Output the entries that follow, word for word.

□ □ □

Simulation summary

formula & symmetry & lab value & method & result \\
\hline
hexagonal La$_{3}$Ir$_{2}$PtZn$_{3}$ & P-62m, no. 189 & - & r2SCAN & R at λ = 450 nm 52 %; R at λ = 550 nm 54 %; R at λ = 633 nm 57 %; R at λ = 650 nm 58 % \\
Cr3Ti3Nb2O16 & P1 & - & r2SCAN+U & O 2p electron count per atom (filled states) 4.9; DOS-weighted average of E − E$_{VBM}$ over occupied O 2p states -3.37 eV \\
AgBiOF2 & Cmcm & - & HSE06 & calculated energy gap 2.53 eV \\
Ba2SrTi2O7 & I4/mmm & - & r2SCAN & formation energy -3.35 eV per atom \\
cubic CaSn$_{3}$ & Pm-3m, no. 221 & density = 6.01 g/cm³ (273 K) & r2SCAN & elastic shear modulus 27.3 GPa; Young's modulus E 69.3 GPa; Poisson ratio 0.27; density 6.18 g/cm3; inverse volume compressibility 49.7 GPa; universal anisotropy 0.05 \\
monoclinic CrV$_{3}$O$_{9}$ & C2/c, no. 15 & - & r2SCAN+U & V–O nearest-neighbor distance 1.66 Å; Cr–O nearest-neighbor distance 1.95 Å \\
RbThS2F & P21/m & - & r2SCAN+rVV10 & formation energy -2.61 eV per atom \\
monoclinic AgInTeSe & Cc, no. 9 & - & r2SCAN+rVV10 & mean Bader atomic volume of silver 24.7 Å³; mean Bader atomic volume of indium 22.9 Å³; mean Bader atomic volume of tellurium 40.9 Å³; mean Bader atomic volume of selenium 33.1 Å³ \\
orthorhombic Cr$_{6}$FeRh$_{5}$ & Immm, no. 71 & - & r2SCAN & ρλ product along the least favorable axis 15.5 ×10⁻¹⁶ Ω m² \\
orthorhombic ZrTi$_{4}$In & Cmmm, no. 65 & - & r2SCAN & average QTAIM charge of Zr 0.46 e; average QTAIM charge of Ti 0.26 e; average QTAIM charge of In -1.51 e \\
Ba3Ca2Bi4 & C2/m & - & r2SCAN+rVV10 & α$_{s}$ (opaque sample) 65 %; T$_{lum}$ (film thickness 10 nm) 31 %; hyperbolic bandwidth 0.07 eV; average interband contribution to Im(ε) in the 800–2500 nm range 2.0 \\
trigonal NaNpMoO$_{6}$ & P-31c, no. 163 & - & HSE06 & calculated minimum vertical gap between the valence and conduction bands 1.94 eV \\
orthorhombic C$_{2}$H$_{7}$NaO$_{4}$S$_{2}$ & Pna2$_{1}$, no. 33 & - & r2SCAN+rVV10 & hull distance 94 meV per atom; cohesive energy 3.98 eV per atom; density 1.75 g/cm3 \\
CsBrCl & I4/mmm & - & r2SCAN+rVV10 & valence-band separation E$_{v1}$ − E$_{v2}$ 0.04 eV \\
Hf3Pd4Sb4 & I-42m & - & r2SCAN & single-crystal elastic constant C11 162 GPa; single-crystal elastic constant C12 92.6 GPa; single-crystal elastic constant C13 90.8 GPa; single-crystal elastic constant C33 163 GPa; single-crystal elastic constant C44 53.2 GPa; single-crystal elastic constant C66 60.0 GPa \\
tetragonal Pd$_{2}$PtGa & P4/mbm, no. 127 & - & r2SCAN & 400–700 nm absorption cross section per volume of a sphere in water in the small-particle limit 14 μm²/μm³; 700–1350 nm absorption cross section per volume of a sphere in water in the small-particle limit 4.3 μm²/μm³ \\
monoclinic Pd$_{2}$Au$_{3}$Sn$_{2}$ & C2/m, no. 12 & - & r2SCAN & volume per atom 18.2 Å³/atom \\
trigonal Ti$_{2}$Co$_{4}$Al$_{3}$ & P-3m1, no. 164 & - & r2SCAN & calculated energy gap 0.00 eV \\
cubic TaMnIrGa & F-43m, no. 216 & - & r2SCAN & m$_{e}$* 0.33 m0 \\
monoclinic Sc$_{4}$Ta$_{2}$Ga$_{3}$N$_{3}$ & C2/c, no. 15 & - & r2SCAN & Sc 3d electron count per atom (filled states) 1.7; normalized first moment of the occupied Sc 3d projected density of states about E$_{F}$ -2.68 eV; Ta 5d electron count per atom (filled states) 3.6; normalized first moment of the occupied Ta 5d projected density of states about E$_{F}$ -3.09 eV; Ga 4s electron count per atom (filled states) 1.2; normalized first moment of the occupied Ga 4s projected density of states about E$_{F}$ -6.27 eV \\
rhombohedral KBrF$_{2}$ & R-3m, no. 166 & - & r2SCAN & Br–F nearest-neighbor distance 1.98 Å; K–F nearest-neighbor distance 2.68 Å \\
monoclinic Ni$_{3}$SnSe$_{4}$ & C2, no. 5 & - & r2SCAN & inverse volume compressibility 47.6 GPa \\
rhombohedral Cs$_{4}$RbF$_{6}$ & R-3c, no. 167 & - & r2SCAN & mean Bader atomic volume of cesium 35.6 Å³; mean Bader atomic volume of rubidium 22.1 Å³; mean Bader atomic volume of fluorine 18.2 Å³ \\
LaYMg17 & R3m & - & r2SCAN & N_5d(E$_{F}$) of La in states/(eV·La atom) 1.20; N_4f(E$_{F}$) of La in states/(eV·La atom) 0.089; N_4d(E$_{F}$) of Y in states/(eV·Y atom) 1.28 \\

□ □ □

## Task response
Simulation summary

formula & symmetry & lab value & method & result \\
\hline
hexagonal La$_{3}$Ir$_{2}$PtZn$_{3}$ & P-62m, no. 189 & - & r2SCAN & R at λ = 450 nm 52 %; R at λ = 550 nm 54 %; R at λ = 633 nm 57 %; R at λ = 650 nm 58 % \\
Cr3Ti3Nb2O16 & P1 & - & r2SCAN+U & O 2p electron count per atom (filled states) 4.9; DOS-weighted average of E − E$_{VBM}$ over occupied O 2p states -3.37 eV \\
AgBiOF2 & Cmcm & - & HSE06 & calculated energy gap 2.53 eV \\
Ba2SrTi2O7 & I4/mmm & - & r2SCAN & formation energy -3.35 eV per atom \\
cubic CaSn$_{3}$ & Pm-3m, no. 221 & density = 6.01 g/cm³ (273 K) & r2SCAN & elastic shear modulus 27.3 GPa; Young's modulus E 69.3 GPa; Poisson ratio 0.27; density 6.18 g/cm3; inverse volume compressibility 49.7 GPa; universal anisotropy 0.05 \\
monoclinic CrV$_{3}$O$_{9}$ & C2/c, no. 15 & - & r2SCAN+U & V–O nearest-neighbor distance 1.66 Å; Cr–O nearest-neighbor distance 1.95 Å \\
RbThS2F & P21/m & - & r2SCAN+rVV10 & formation energy -2.61 eV per atom \\
monoclinic AgInTeSe & Cc, no. 9 & - & r2SCAN+rVV10 & mean Bader atomic volume of silver 24.7 Å³; mean Bader atomic volume of indium 22.9 Å³; mean Bader atomic volume of tellurium 40.9 Å³; mean Bader atomic volume of selenium 33.1 Å³ \\
orthorhombic Cr$_{6}$FeRh$_{5}$ & Immm, no. 71 & - & r2SCAN & ρλ product along the least favorable axis 15.5 ×10⁻¹⁶ Ω m² \\
orthorhombic ZrTi$_{4}$In & Cmmm, no. 65 & - & r2SCAN & average QTAIM charge of Zr 0.46 e; average QTAIM charge of Ti 0.26 e; average QTAIM charge of In -1.51 e \\
Ba3Ca2Bi4 & C2/m & - & r2SCAN+rVV10 & α$_{s}$ (opaque sample) 65 %; T$_{lum}$ (film thickness 10 nm) 31 %; hyperbolic bandwidth 0.07 eV; average interband contribution to Im(ε) in the 800–2500 nm range 2.0 \\
trigonal NaNpMoO$_{6}$ & P-31c, no. 163 & - & HSE06 & calculated minimum vertical gap between the valence and conduction bands 1.94 eV \\
orthorhombic C$_{2}$H$_{7}$NaO$_{4}$S$_{2}$ & Pna2$_{1}$, no. 33 & - & r2SCAN+rVV10 & hull distance 94 meV per atom; cohesive energy 3.98 eV per atom; density 1.75 g/cm3 \\
CsBrCl & I4/mmm & - & r2SCAN+rVV10 & valence-band separation E$_{v1}$ − E$_{v2}$ 0.04 eV \\
Hf3Pd4Sb4 & I-42m & - & r2SCAN & single-crystal elastic constant C11 162 GPa; single-crystal elastic constant C12 92.6 GPa; single-crystal elastic constant C13 90.8 GPa; single-crystal elastic constant C33 163 GPa; single-crystal elastic constant C44 53.2 GPa; single-crystal elastic constant C66 60.0 GPa \\
tetragonal Pd$_{2}$PtGa & P4/mbm, no. 127 & - & r2SCAN & 400–700 nm absorption cross section per volume of a sphere in water in the small-particle limit 14 μm²/μm³; 700–1350 nm absorption cross section per volume of a sphere in water in the small-particle limit 4.3 μm²/μm³ \\
monoclinic Pd$_{2}$Au$_{3}$Sn$_{2}$ & C2/m, no. 12 & - & r2SCAN & volume per atom 18.2 Å³/atom \\
trigonal Ti$_{2}$Co$_{4}$Al$_{3}$ & P-3m1, no. 164 & - & r2SCAN & calculated energy gap 0.00 eV \\
cubic TaMnIrGa & F-43m, no. 216 & - & r2SCAN & m$_{e}$* 0.33 m0 \\
monoclinic Sc$_{4}$Ta$_{2}$Ga$_{3}$N$_{3}$ & C2/c, no. 15 & - & r2SCAN & Sc 3d electron count per atom (filled states) 1.7; normalized first moment of the occupied Sc 3d projected density of states about E$_{F}$ -2.68 eV; Ta 5d electron count per atom (filled states) 3.6; normalized first moment of the occupied Ta 5d projected density of states about E$_{F}$ -3.09 eV; Ga 4s electron count per atom (filled states) 1.2; normalized first moment of the occupied Ga 4s projected density of states about E$_{F}$ -6.27 eV \\
rhombohedral KBrF$_{2}$ & R-3m, no. 166 & - & r2SCAN & Br–F nearest-neighbor distance 1.98 Å; K–F nearest-neighbor distance 2.68 Å \\
monoclinic Ni$_{3}$SnSe$_{4}$ & C2, no. 5 & - & r2SCAN & inverse volume compressibility 47.6 GPa \\
rhombohedral Cs$_{4}$RbF$_{6}$ & R-3c, no. 167 & - & r2SCAN & mean Bader atomic volume of cesium 35.6 Å³; mean Bader atomic volume of rubidium 22.1 Å³; mean Bader atomic volume of fluorine 18.2 Å³ \\
LaYMg17 & R3m & - & r2SCAN & N_5d(E$_{F}$) of La in states/(eV·La atom) 1.20; N_4f(E$_{F}$) of La in states/(eV·La atom) 0.089; N_4d(E$_{F}$) of Y in states/(eV·Y atom) 1.28 \\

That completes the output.